Task brief: Everything in the data below is left aside except the lines from the one containing "directionally averaged long-wavelength" through the one containing "HSE06+BSE results"; repeat those exactly.

Information provided:

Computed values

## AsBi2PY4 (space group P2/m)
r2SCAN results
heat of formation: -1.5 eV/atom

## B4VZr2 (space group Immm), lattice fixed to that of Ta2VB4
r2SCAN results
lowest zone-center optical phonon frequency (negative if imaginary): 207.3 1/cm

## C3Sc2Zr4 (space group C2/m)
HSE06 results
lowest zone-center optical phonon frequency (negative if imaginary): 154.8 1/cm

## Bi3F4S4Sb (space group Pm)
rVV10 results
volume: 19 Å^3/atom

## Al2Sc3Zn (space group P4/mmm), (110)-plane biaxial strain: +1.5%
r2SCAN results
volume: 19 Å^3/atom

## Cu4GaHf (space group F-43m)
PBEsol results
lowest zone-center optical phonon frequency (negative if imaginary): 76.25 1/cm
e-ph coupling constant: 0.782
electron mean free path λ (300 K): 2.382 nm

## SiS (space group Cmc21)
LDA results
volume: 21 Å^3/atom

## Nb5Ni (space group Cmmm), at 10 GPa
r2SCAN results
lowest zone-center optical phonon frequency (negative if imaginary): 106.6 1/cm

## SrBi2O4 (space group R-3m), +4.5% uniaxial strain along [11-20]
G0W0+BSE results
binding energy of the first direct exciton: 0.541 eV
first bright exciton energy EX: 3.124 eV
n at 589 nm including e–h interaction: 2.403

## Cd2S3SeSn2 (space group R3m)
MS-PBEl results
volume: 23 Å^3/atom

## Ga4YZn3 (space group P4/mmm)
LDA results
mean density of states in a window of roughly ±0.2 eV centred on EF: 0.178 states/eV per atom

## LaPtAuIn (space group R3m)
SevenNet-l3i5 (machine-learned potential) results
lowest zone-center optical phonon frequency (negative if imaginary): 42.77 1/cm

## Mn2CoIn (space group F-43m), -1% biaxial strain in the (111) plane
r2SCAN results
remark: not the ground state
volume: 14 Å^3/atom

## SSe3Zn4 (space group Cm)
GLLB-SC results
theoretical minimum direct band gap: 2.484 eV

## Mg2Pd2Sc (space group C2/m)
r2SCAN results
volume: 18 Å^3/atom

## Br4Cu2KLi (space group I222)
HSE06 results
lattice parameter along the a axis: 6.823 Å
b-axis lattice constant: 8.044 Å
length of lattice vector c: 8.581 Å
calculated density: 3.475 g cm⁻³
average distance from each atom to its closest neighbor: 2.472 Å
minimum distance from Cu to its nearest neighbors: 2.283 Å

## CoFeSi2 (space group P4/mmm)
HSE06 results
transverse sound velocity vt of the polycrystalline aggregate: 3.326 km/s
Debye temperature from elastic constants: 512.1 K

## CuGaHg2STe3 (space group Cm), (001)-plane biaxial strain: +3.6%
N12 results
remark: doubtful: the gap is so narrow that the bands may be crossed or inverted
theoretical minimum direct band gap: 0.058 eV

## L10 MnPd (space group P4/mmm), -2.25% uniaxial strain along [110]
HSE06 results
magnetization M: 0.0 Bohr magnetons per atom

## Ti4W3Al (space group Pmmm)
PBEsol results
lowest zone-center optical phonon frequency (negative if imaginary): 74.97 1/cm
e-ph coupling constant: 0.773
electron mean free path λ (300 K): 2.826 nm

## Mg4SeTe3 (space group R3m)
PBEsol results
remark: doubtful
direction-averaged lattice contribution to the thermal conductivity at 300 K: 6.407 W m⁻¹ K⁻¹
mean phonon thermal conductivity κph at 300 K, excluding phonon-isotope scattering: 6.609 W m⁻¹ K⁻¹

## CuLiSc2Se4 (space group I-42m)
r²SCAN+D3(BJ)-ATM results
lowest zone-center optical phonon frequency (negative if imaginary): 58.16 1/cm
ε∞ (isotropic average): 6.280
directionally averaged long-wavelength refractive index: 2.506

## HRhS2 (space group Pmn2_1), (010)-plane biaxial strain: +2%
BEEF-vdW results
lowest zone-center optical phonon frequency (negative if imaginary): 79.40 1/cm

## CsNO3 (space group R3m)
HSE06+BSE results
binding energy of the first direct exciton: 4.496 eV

The completed task:
directionally averaged long-wavelength refractive index: 2.506

## HRhS2 (space group Pmn2_1), (010)-plane biaxial strain: +2%
BEEF-vdW results
lowest zone-center optical phonon frequency (negative if imaginary): 79.40 1/cm

## CsNO3 (space group R3m)
HSE06+BSE results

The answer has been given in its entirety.